→ YOUR INSTRUCTIONS: Would you print the records below without changing anything?

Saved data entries
----

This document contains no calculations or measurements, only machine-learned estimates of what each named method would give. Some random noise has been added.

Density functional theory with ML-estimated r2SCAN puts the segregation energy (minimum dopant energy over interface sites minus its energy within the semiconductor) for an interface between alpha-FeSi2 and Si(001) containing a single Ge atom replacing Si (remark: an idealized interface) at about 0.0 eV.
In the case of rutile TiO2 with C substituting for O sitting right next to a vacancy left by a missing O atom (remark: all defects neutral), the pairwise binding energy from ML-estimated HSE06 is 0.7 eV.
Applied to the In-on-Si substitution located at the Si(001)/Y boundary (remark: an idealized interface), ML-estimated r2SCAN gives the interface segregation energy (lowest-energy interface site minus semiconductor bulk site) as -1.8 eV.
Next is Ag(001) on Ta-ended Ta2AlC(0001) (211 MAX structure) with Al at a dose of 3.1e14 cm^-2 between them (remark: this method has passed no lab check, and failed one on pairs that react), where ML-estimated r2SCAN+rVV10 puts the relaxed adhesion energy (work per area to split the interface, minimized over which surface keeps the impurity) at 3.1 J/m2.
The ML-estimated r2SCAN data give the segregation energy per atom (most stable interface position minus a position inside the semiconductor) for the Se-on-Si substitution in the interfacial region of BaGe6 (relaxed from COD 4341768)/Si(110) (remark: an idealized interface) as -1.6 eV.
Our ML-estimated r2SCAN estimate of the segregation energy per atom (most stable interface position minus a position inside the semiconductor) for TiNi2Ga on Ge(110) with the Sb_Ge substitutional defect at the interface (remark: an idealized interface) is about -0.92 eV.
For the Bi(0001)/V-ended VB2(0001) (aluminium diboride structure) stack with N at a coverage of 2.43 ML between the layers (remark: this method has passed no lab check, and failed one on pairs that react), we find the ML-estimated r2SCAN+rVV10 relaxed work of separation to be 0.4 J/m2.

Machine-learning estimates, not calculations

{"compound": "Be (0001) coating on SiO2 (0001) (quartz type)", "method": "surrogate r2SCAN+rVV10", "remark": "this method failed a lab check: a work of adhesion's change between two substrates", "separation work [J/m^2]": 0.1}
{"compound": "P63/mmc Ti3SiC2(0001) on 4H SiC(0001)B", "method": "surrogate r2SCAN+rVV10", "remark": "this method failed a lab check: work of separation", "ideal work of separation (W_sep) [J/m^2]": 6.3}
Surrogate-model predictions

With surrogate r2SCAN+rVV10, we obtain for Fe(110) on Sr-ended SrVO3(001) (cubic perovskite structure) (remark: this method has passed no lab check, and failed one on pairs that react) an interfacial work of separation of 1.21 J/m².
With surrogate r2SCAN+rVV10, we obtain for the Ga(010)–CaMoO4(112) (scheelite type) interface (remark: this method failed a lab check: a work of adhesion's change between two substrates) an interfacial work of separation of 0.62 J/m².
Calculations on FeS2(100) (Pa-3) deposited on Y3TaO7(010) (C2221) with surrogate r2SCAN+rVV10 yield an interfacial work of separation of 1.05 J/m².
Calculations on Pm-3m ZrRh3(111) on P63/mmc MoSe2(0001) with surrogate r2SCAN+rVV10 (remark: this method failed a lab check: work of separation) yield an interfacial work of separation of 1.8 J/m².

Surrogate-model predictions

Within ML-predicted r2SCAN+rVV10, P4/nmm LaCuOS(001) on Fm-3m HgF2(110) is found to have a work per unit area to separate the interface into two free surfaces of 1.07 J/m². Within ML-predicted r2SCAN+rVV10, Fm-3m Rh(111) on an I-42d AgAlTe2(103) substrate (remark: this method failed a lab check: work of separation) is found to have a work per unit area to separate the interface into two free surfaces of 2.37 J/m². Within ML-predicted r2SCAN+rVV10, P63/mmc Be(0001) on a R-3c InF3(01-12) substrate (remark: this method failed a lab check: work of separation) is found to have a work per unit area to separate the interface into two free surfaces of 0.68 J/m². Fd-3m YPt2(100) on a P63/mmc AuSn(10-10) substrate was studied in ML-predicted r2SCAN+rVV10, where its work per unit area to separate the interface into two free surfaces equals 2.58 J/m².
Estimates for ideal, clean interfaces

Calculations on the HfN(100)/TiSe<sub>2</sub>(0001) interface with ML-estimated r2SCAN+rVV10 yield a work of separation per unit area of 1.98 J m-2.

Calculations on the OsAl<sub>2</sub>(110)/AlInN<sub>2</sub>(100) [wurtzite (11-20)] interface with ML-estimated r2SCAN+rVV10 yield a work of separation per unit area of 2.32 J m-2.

----

→ WRITTEN SOLUTION:
This document contains no calculations or measurements, only machine-learned estimates of what each named method would give. Some random noise has been added.

Density functional theory with ML-estimated r2SCAN puts the segregation energy (minimum dopant energy over interface sites minus its energy within the semiconductor) for an interface between alpha-FeSi2 and Si(001) containing a single Ge atom replacing Si (remark: an idealized interface) at about 0.0 eV.
In the case of rutile TiO2 with C substituting for O sitting right next to a vacancy left by a missing O atom (remark: all defects neutral), the pairwise binding energy from ML-estimated HSE06 is 0.7 eV.
Applied to the In-on-Si substitution located at the Si(001)/Y boundary (remark: an idealized interface), ML-estimated r2SCAN gives the interface segregation energy (lowest-energy interface site minus semiconductor bulk site) as -1.8 eV.
Next is Ag(001) on Ta-ended Ta2AlC(0001) (211 MAX structure) with Al at a dose of 3.1e14 cm^-2 between them (remark: this method has passed no lab check, and failed one on pairs that react), where ML-estimated r2SCAN+rVV10 puts the relaxed adhesion energy (work per area to split the interface, minimized over which surface keeps the impurity) at 3.1 J/m2.
The ML-estimated r2SCAN data give the segregation energy per atom (most stable interface position minus a position inside the semiconductor) for the Se-on-Si substitution in the interfacial region of BaGe6 (relaxed from COD 4341768)/Si(110) (remark: an idealized interface) as -1.6 eV.
Our ML-estimated r2SCAN estimate of the segregation energy per atom (most stable interface position minus a position inside the semiconductor) for TiNi2Ga on Ge(110) with the Sb_Ge substitutional defect at the interface (remark: an idealized interface) is about -0.92 eV.
For the Bi(0001)/V-ended VB2(0001) (aluminium diboride structure) stack with N at a coverage of 2.43 ML between the layers (remark: this method has passed no lab check, and failed one on pairs that react), we find the ML-estimated r2SCAN+rVV10 relaxed work of separation to be 0.4 J/m2.

Machine-learning estimates, not calculations

{"compound": "Be (0001) coating on SiO2 (0001) (quartz type)", "method": "surrogate r2SCAN+rVV10", "remark": "this method failed a lab check: a work of adhesion's change between two substrates", "separation work [J/m^2]": 0.1}
{"compound": "P63/mmc Ti3SiC2(0001) on 4H SiC(0001)B", "method": "surrogate r2SCAN+rVV10", "remark": "this method failed a lab check: work of separation", "ideal work of separation (W_sep) [J/m^2]": 6.3}
Surrogate-model predictions

With surrogate r2SCAN+rVV10, we obtain for Fe(110) on Sr-ended SrVO3(001) (cubic perovskite structure) (remark: this method has passed no lab check, and failed one on pairs that react) an interfacial work of separation of 1.21 J/m².
With surrogate r2SCAN+rVV10, we obtain for the Ga(010)–CaMoO4(112) (scheelite type) interface (remark: this method failed a lab check: a work of adhesion's change between two substrates) an interfacial work of separation of 0.62 J/m².
Calculations on FeS2(100) (Pa-3) deposited on Y3TaO7(010) (C2221) with surrogate r2SCAN+rVV10 yield an interfacial work of separation of 1.05 J/m².
Calculations on Pm-3m ZrRh3(111) on P63/mmc MoSe2(0001) with surrogate r2SCAN+rVV10 (remark: this method failed a lab check: work of separation) yield an interfacial work of separation of 1.8 J/m².

Surrogate-model predictions

Within ML-predicted r2SCAN+rVV10, P4/nmm LaCuOS(001) on Fm-3m HgF2(110) is found to have a work per unit area to separate the interface into two free surfaces of 1.07 J/m². Within ML-predicted r2SCAN+rVV10, Fm-3m Rh(111) on an I-42d AgAlTe2(103) substrate (remark: this method failed a lab check: work of separation) is found to have a work per unit area to separate the interface into two free surfaces of 2.37 J/m². Within ML-predicted r2SCAN+rVV10, P63/mmc Be(0001) on a R-3c InF3(01-12) substrate (remark: this method failed a lab check: work of separation) is found to have a work per unit area to separate the interface into two free surfaces of 0.68 J/m². Fd-3m YPt2(100) on a P63/mmc AuSn(10-10) substrate was studied in ML-predicted r2SCAN+rVV10, where its work per unit area to separate the interface into two free surfaces equals 2.58 J/m².
Estimates for ideal, clean interfaces

Calculations on the HfN(100)/TiSe<sub>2</sub>(0001) interface with ML-estimated r2SCAN+rVV10 yield a work of separation per unit area of 1.98 J m-2.

Calculations on the OsAl<sub>2</sub>(110)/AlInN<sub>2</sub>(100) [wurtzite (11-20)] interface with ML-estimated r2SCAN+rVV10 yield a work of separation per unit area of 2.32 J m-2.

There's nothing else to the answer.